→ Work order
Reproduce exactly, from the line containing "Mo -4.161 6.374 16.306", every line down to the end of the data below.
START Exercise material
Si 1.974 3.939 8.942
Mo 4.251 0.225 9.286
Mo -0.287 3.293 9.979
Si -4.459 6.785 10.341
Mo -3.207 4.633 10.631
Mo 2.365 2.104 10.724
Si -0.849 5.723 10.738
Mo -0.293 0.728 10.827
Si 4.938 2.238 11.096
Mo 1.51 4.914 11.509
Mo 1.343 4.765 14.334
Si 3.61 1.054 14.747
Mo -1.551 6.079 15.016
Mo 4.038 3.595 15.119
Si 0.809 7.201 15.104
Mo 1.332 2.208 15.212
Si -0.663 3.698 15.502
Mo -4.1 6.365 15.864
Mo 5.688 1.507 16.557
Si 2.259 4.193 16.901
Mo 0.271 5.728 17.148
Si 0.844 0.774 17.279
Mo 3.166 1.808 17.372
Mo -2.359 4.313 17.371
Si -1.996 6.872 17.798
Mo 0.242 3.117 18.117
Mo -4.332 6.239 18.613
Mo 6.638 0.221 19.16
Si -2.004 2.378 19.187
Mo 3.015 3.655 19.336
Mo -1.57 5.069 19.481
Si 1.7 1.432 19.563
Si 0.953 5.062 19.752

A slab (33 Mo and 19 Si atoms), relaxed in rev-vdW-DF2 with the first 8 atoms held:
52
Lattice="7.2582 0 0 -6.4296 7.2107 0 0 0 27" pbc="T T F"
Mo 4.062 0.057 11.914
Si 0.632 2.73 12.31
Mo -1.381 4.248 12.56
Mo 3.199 2.852 12.671
Si -0.016 6.457 12.671
Mo 1.506 0.35 12.783
Si -3.645 5.388 13.033
Mo -1.381 1.675 13.429
Si -2.45 4.202 6.031
Mo -5.805 7.148 6.199
Mo 2.483 3.076 6.329
Si 3.482 0.742 6.396
Mo -0.983 6.324 6.44
Mo -0.062 3.647 7.044
Mo -4.017 5.831 7.496
Si -0.967 1.302 7.769
Mo 1.581 1.334 8.1
Mo 4.247 2.775 8.198
Si -1.731 4.978 8.34
Mo 0.663 6.106 8.517
Si 1.987 3.956 8.71
Mo 4.281 0.225 9.028
Mo -0.278 3.308 9.739
Si -4.463 6.813 10.058
Mo 2.35 2.101 10.444
Mo -3.204 4.631 10.394
Si -0.861 5.724 10.513
Mo -0.299 0.727 10.595
Si 4.929 2.233 10.835
Mo 1.514 4.919 11.254
Mo 1.337 4.761 14.089
Si 3.616 1.063 14.508
Mo -1.549 6.084 14.748
Si 7.239 0.003 14.83
Mo 1.333 2.205 14.948
Mo -3.217 3.61 14.898
Si -0.69 3.705 15.285
Mo -4.115 6.358 15.604
Mo 5.686 1.478 16.315
Si 2.24 4.182 16.633
Mo 0.255 5.743 16.826
Si 0.821 0.782 17.003
Mo 3.156 1.802 17.144
Mo -2.367 4.285 17.242
Si -2.044 6.814 17.573
Mo 0.234 3.149 17.847
Mo -4.476 6.182 18.298
Mo 6.656 0.192 18.902
Si -1.996 2.329 18.948
Mo 3.059 3.589 19.014
Mo -0.874 5.077 19.144
Si 1.674 1.407 19.311

A slab (27 Mo and 17 Si atoms), relaxed in rev-vdW-DF2 with the first 8 atoms held:
44
Lattice="7.2582 0 0 -6.4296 7.2107 0 0 0 26" pbc="T T F"
Mo 4.062 0.057 11.441
Si 0.632 2.73 11.837
Mo -1.381 4.248 12.087
Mo 3.199 2.852 12.199
Si -0.016 6.457 12.199
Mo 1.506 0.35 12.31
Si -3.645 5.388 12.56
Mo -1.381 1.675 12.957
Si 3.376 0.843 6.265
Mo -0.084 3.347 6.797
Mo -3.948 5.921 7.261
Si 6.195 1.101 7.384
Si -1.649 5.073 7.524
Mo 1.399 1.37 7.676
Mo 4.319 2.765 7.754
Si 2.055 3.888 8.119
Mo 0.696 6.063 8.068
Mo 4.209 0.182 8.66
Mo -0.298 3.3 9.266
Si -4.508 6.818 9.64
Mo -3.183 4.627 9.899
Mo 2.339 2.098 9.96
Si -0.858 5.69 9.994
Mo -0.323 0.732 10.155
Si 4.913 2.237 10.349
Mo 1.529 4.911 10.756
Mo 1.344 4.746 13.641
Si 3.614 1.079 14.048
Mo -1.551 6.108 14.242
Mo -3.212 3.62 14.437
Si -6.416 7.206 14.403
Mo 1.335 2.184 14.498
Si -0.69 3.75 14.758
Mo -4.105 6.377 15.131
Mo 5.737 1.543 15.737
Si 2.3 4.106 16.278
Mo 0.294 5.705 16.329
Mo 3.157 1.729 16.644
Mo -2.382 4.471 16.721
Si 0.718 0.711 16.873
Si -1.834 6.886 17.012
Mo 0.137 3.092 17.136
Mo -4.177 6.17 17.6
Si -2.084 2.447 18.133

A slab (32 Mo and 18 Si atoms), relaxed in rev-vdW-DF2 with the first 12 atoms held:
50
Lattice="7.2582 0 0 -6.4296 7.2107 0 0 0 27" pbc="T T F"
Mo -3.196 4.615 11.691
Mo 2.37 2.113 11.802
Si -0.845 5.719 11.802
Mo -0.309 0.718 11.914
Si 4.936 2.235 12.164
Mo 1.506 4.909 12.56
Mo 4.062 0.057 13.231
Si 0.632 2.73 13.627
Mo -1.381 4.248 13.877
Mo 3.199 2.852 13.989
Si -0.016 6.457 13.989
Mo 1.506 0.35 14.1
Mo -3.9 5.942 6.435
Mo 5.472 1.711 6.916
Si 0.994 5.372 7.015
Si -2.349 4.174 7.118
Mo 0.59 0.64 7.329
Mo 2.459 3.29 7.489
Si 3.187 0.879 7.594
Mo -1.233 6.486 7.667
Mo -0.125 3.444 8.224
Mo -4.027 5.837 8.869
Si -1.017 1.254 9.31
Mo 4.218 2.777 9.489
Mo 1.53 1.341 9.552
Si -1.686 4.96 9.596
Mo 0.682 6.085 9.767
Si 1.947 3.897 9.977
Mo 4.212 0.202 10.375
Mo -0.292 3.296 11.066
Si -4.476 6.798 11.447
Si -3.643 5.378 14.344
Mo -1.397 1.67 14.725
Mo 1.356 4.763 15.416
Si 3.622 1.069 15.814
Mo -1.543 6.091 16.024
Si -0.004 0.005 16.195
Mo -3.22 3.625 16.239
Mo 1.351 2.189 16.302
Si -0.672 3.712 16.481
Mo -4.092 6.339 16.922
Mo 5.694 1.522 17.567
Mo 0.372 5.69 18.124
Si 2.382 4.088 18.197
Mo 3.109 1.676 18.303
Mo -2.279 4.325 18.462
Si 0.66 0.791 18.673
Si -1.855 6.804 18.776
Mo 0.097 3.254 18.874
Mo -4.219 6.235 19.356

A slab (30 Mo and 18 Si atoms), relaxed in rev-vdW-DF2 with the first 12 atoms held:
48
Lattice="7.2582 0 0 -6.4296 7.2107 0 0 0 26" pbc="T T F"
Mo -3.196 4.615 11.02
Mo 2.37 2.113 11.131
Si -0.845 5.719 11.131
Mo -0.309 0.718 11.243
Si 4.936 2.235 11.493
Mo 1.506 4.909 11.889
Mo 4.062 0.057 12.56
Si 0.632 2.73 12.957
Mo -1.381 4.248 13.207
Mo 3.199 2.852 13.318
Si -0.016 6.457 13.318
Mo 1.506 0.35 13.429
Mo 5.464 1.853 6.326
Si -2.485 4.315 6.547
Si 1.247 5.414 6.508
Mo 0.588 0.744 6.658
Si 3.259 0.716 6.943
Mo 2.477 3.147 6.861
Mo -1.059 6.454 7.082
Mo -0.139 3.487 7.524
Mo -3.958 5.802 8.143
Si -0.974 1.249 8.66
Mo 4.258 2.73 8.838
Mo 1.568 1.344 8.861
Si -1.695 4.941 8.952
Mo 0.7 6.077 9.089
Si 1.983 3.905 9.31
Mo 4.224 0.21 9.718
Mo -0.283 3.295 10.376
Si -4.475 6.784 10.741
Si -3.644 5.392 13.708
Mo -1.407 1.67 14.073
Mo 1.345 4.755 14.731
Si 3.586 1.06 15.139
Mo -1.561 6.099 15.361
Si 0.006 0.024 15.497
Mo 1.31 2.236 15.611
Mo 4.001 3.621 15.588
Si -0.716 3.716 15.789
Mo -4.161 6.374 16.306
Mo 5.708 1.478 16.926
Mo 0.198 5.722 17.366
Si 2.309 4.249 17.505
Mo 3.092 1.818 17.588
Mo -2.278 4.221 17.791
Si 0.796 0.65 17.902
Si -2.107 6.762 17.942
Mo 0.104 3.112 18.123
END Exercise material
→ Response to this exercise
Mo -4.161 6.374 16.306
Mo 5.708 1.478 16.926
Mo 0.198 5.722 17.366
Si 2.309 4.249 17.505
Mo 3.092 1.818 17.588
Mo -2.278 4.221 17.791
Si 0.796 0.65 17.902
Si -2.107 6.762 17.942
Mo 0.104 3.112 18.123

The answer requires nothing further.